* Your goal *
From the data that follows, print exactly the lines starting at the one containing "N -6.257 -3.607 0.043" and ending at the one containing "H -11.303 -2.174 2.622"; include both of them and nothing more.

(Records supplied Opens)

B -13.814 -2.171 9.976
B -11.302 -2.172 9.965
B -8.792 -2.172 9.969
N -16.326 -0.72 9.978
N -13.814 -0.72 9.977
N -11.303 -0.721 9.982
N -8.792 -0.721 9.984
B -15.07 0.003 9.953
B -12.558 0.004 9.977
B -10.047 0.004 9.985
B -7.536 0.004 9.976
N -12.56 1.455 9.966
N -10.048 1.454 9.981
N -7.535 1.455 9.96
B -11.303 2.178 9.972
B -8.791 2.178 9.968

C in place of one H atom (B16C65H31N16, charge -3), loosely relaxed in r2SCAN+rVV10:
128
Lattice="-10.045 0 0 -5.0225 -8.6992 0 -5.0225 2.8997 9.9904" pbc="T T T"
N -6.318 -7.95 0.004
B -12.597 -7.262 0.036
B -10.054 -7.257 0.047
B -7.511 -7.261 0.041
B -11.322 -5.06 0.042
B -8.786 -5.061 0.044
B -10.053 -2.856 0.036
N -11.302 -7.973 0.105
N -8.806 -7.974 0.102
N -12.568 -5.783 0.094
N -7.541 -5.783 0.096
N -11.319 -3.62 0.098
N -8.789 -3.621 0.103
B -6.268 -5.086 0.248
B -3.792 -5.086 0.249
N -6.283 -3.617 0.214
N -3.778 -3.617 0.222
B -5.03 -2.893 0.234
N -5.03 -1.446 0.212
B -7.548 -2.87 0.252
B -2.514 -2.87 0.252
B -6.31 -0.726 0.252
B -3.75 -0.726 0.251
N -5.031 -5.797 0.451
N -7.546 -1.441 0.46
N -2.516 -1.442 0.457
B -5.029 -7.38 0.58
B -8.918 -0.651 0.589
B -1.143 -0.652 0.586
C -10.046 -0.003 1.886
H -13.795 -6.522 2.561
H -11.292 -6.526 2.578
H -8.79 -6.526 2.579
H -6.288 -6.523 2.562
H -12.549 -4.356 2.583
H -10.041 -4.358 2.578
H -7.534 -4.357 2.583
H -5.019 -4.352 2.587
H -11.293 -2.193 2.562
H -8.79 -2.195 2.562
H -6.274 -2.179 2.589
H -3.764 -2.178 2.588
H -7.516 0.006 2.561
H -5.018 0.001 2.583
H -2.52 0.006 2.561
C -10.042 -0.004 3.478
C -13.804 -6.523 3.66
C -11.295 -6.528 3.681
C -8.787 -6.528 3.682
C -6.279 -6.523 3.661
C -12.552 -4.354 3.684
C -10.041 -4.356 3.681
C -7.53 -4.355 3.685
C -5.019 -4.352 3.687
C -11.299 -2.186 3.661
C -8.783 -2.185 3.661
C -6.272 -2.181 3.689
C -3.764 -2.181 3.688
C -7.522 -0.003 3.66
C -5.018 -0.004 3.685
C -2.515 -0.002 3.66
C -15.064 -7.263 4.104
C -11.29 -0.723 4.104
C -8.795 -0.723 4.102
C -12.553 -7.253 4.161
C -10.042 -7.251 4.174
C -7.53 -7.253 4.162
C -13.807 -5.08 4.169
C -11.296 -5.079 4.174
C -8.787 -5.079 4.175
C -6.276 -5.081 4.169
C -12.55 -2.904 4.168
C -10.041 -2.904 4.161
C -7.534 -2.905 4.169
C -5.019 -2.904 4.18
C -6.275 -0.726 4.169
C -3.762 -0.726 4.169
C -16.321 -5.08 5.722
C -13.807 -5.08 5.722
C -11.297 -5.076 5.728
C -8.787 -5.077 5.729
C -15.065 -2.901 5.732
C -12.551 -2.901 5.722
C -10.042 -2.899 5.714
C -7.532 -2.901 5.722
C -13.807 -0.725 5.722
C -11.288 -0.722 5.672
C -8.796 -0.722 5.671
C -6.277 -0.726 5.722
C -12.552 1.446 5.715
C -10.042 1.436 5.673
C -7.533 1.446 5.714
C -5.02 1.448 5.728
C -15.065 -5.814 6.192
C -12.555 -5.805 6.215
C -10.043 -5.801 6.223
C -7.531 -5.804 6.215
C -13.809 -3.627 6.217
C -11.296 -3.623 6.215
C -8.789 -3.622 6.214
C -6.277 -3.628 6.218
C -12.543 -1.445 6.192
C -10.042 -1.442 6.178
C -7.543 -1.445 6.193
C -5.02 -1.449 6.218
C -11.291 0.718 6.177
C -8.795 0.718 6.177
C -6.279 0.723 6.214
C -3.762 0.724 6.215
H -17.582 -5.805 7.32
H -15.064 -5.846 7.297
H -12.547 -5.806 7.319
H -10.043 -5.801 7.327
H -16.327 -3.63 7.323
H -13.802 -3.63 7.322
H -11.292 -3.629 7.319
H -8.792 -3.629 7.319
H -15.064 -1.444 7.323
H -12.516 -1.432 7.298
H -10.042 -1.422 7.284
H -7.568 -1.431 7.298
H -13.81 0.729 7.32
H -11.272 0.708 7.284
H -8.812 0.708 7.283
H -6.276 0.729 7.318
N -18.813 -5.051 9.983
N -15.077 -2.892 9.96
N -15.076 1.421 9.981

C in place of one B atom (B15C65H32N16, charge -1), loosely relaxed in r2SCAN+rVV10:
128
Lattice="-10.045 0 0 -5.0225 -8.6992 0 -5.0225 2.8997 9.9904" pbc="T T T"
B -5.026 -7.245 0.005
N -5.028 -5.803 0.034
N -6.257 -3.607 0.043
N -3.794 -3.61 0.044
N -5.029 -1.484 0.039
N -7.536 -1.449 0.028
N -2.517 -1.446 0.033
B -8.784 -0.731 0.001
B -1.265 -0.73 0.003
C -5.023 -2.905 0.534
H -13.811 -6.517 2.624
H -11.299 -6.522 2.624
H -8.79 -6.522 2.624
H -6.278 -6.517 2.624
H -12.561 -4.344 2.624
H -10.045 -4.347 2.622
H -7.528 -4.343 2.623
H -5.021 -4.306 2.625
H -11.303 -2.174 2.622
H -8.786 -2.174 2.621
H -6.239 -2.194 2.622
H -3.805 -2.195 2.624
H -10.044 0.002 2.621
H -7.53 0.001 2.622
H -5.023 -0.004 2.624
H -2.514 0.001 2.622
C -13.811 -6.522 3.729
C -11.299 -6.523 3.73
C -8.788 -6.523 3.73
C -6.277 -6.521 3.729
C -12.556 -4.346 3.729
C -10.044 -4.348 3.728
C -7.531 -4.346 3.728
C -5.021 -4.346 3.729
C -11.3 -2.174 3.727
C -8.787 -2.174 3.727
C -6.274 -2.175 3.727
C -3.769 -2.175 3.728
C -10.043 0.001 3.727
C -7.532 0.001 3.727
C -5.022 -0.002 3.729
C -2.511 0 3.728
C -15.067 -7.248 4.215
C -12.556 -7.248 4.216
C -10.044 -7.249 4.216
C -7.532 -7.248 4.216
C -13.813 -5.071 4.218
C -11.301 -5.072 4.216
C -8.788 -5.071 4.216
C -6.276 -5.07 4.218
C -12.558 -2.895 4.217
C -10.044 -2.897 4.216
C -7.53 -2.895 4.217
C -5.022 -2.898 4.227
C -11.3 -0.723 4.215
C -8.788 -0.724 4.215
C -6.278 -0.727 4.217
C -3.766 -0.726 4.217
C -16.321 -5.076 5.773
C -13.809 -5.076 5.773
C -11.299 -5.075 5.772
C -8.787 -5.075 5.772
C -15.065 -2.901 5.777
C -12.554 -2.9 5.774
C -10.043 -2.899 5.772
C -7.532 -2.9 5.774
C -13.81 -0.726 5.773
C -11.298 -0.725 5.77
C -8.788 -0.724 5.77
C -6.276 -0.725 5.773
C -12.553 1.449 5.772
C -10.043 1.449 5.77
C -7.533 1.45 5.772
C -5.021 1.45 5.772
C -17.577 -5.799 6.261
C -15.066 -5.8 6.261
C -12.555 -5.799 6.261
C -10.044 -5.799 6.26
C -16.322 -3.625 6.263
C -13.81 -3.625 6.264
C -11.299 -3.624 6.261
C -8.789 -3.624 6.26
C -15.066 -1.45 6.263
C -12.554 -1.449 6.26
C -10.044 -1.448 6.26
C -7.533 -1.449 6.259
C -13.81 0.725 6.26
C -11.298 0.725 6.26
C -8.789 0.725 6.26
C -6.277 0.726 6.26
H -17.578 -5.803 7.366
H -15.066 -5.807 7.366
H -12.553 -5.803 7.367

(Records supplied Closes)

* Problem solution *
N -6.257 -3.607 0.043
N -3.794 -3.61 0.044
N -5.029 -1.484 0.039
N -7.536 -1.449 0.028
N -2.517 -1.446 0.033
B -8.784 -0.731 0.001
B -1.265 -0.73 0.003
C -5.023 -2.905 0.534
H -13.811 -6.517 2.624
H -11.299 -6.522 2.624
H -8.79 -6.522 2.624
H -6.278 -6.517 2.624
H -12.561 -4.344 2.624
H -10.045 -4.347 2.622
H -7.528 -4.343 2.623
H -5.021 -4.306 2.625
H -11.303 -2.174 2.622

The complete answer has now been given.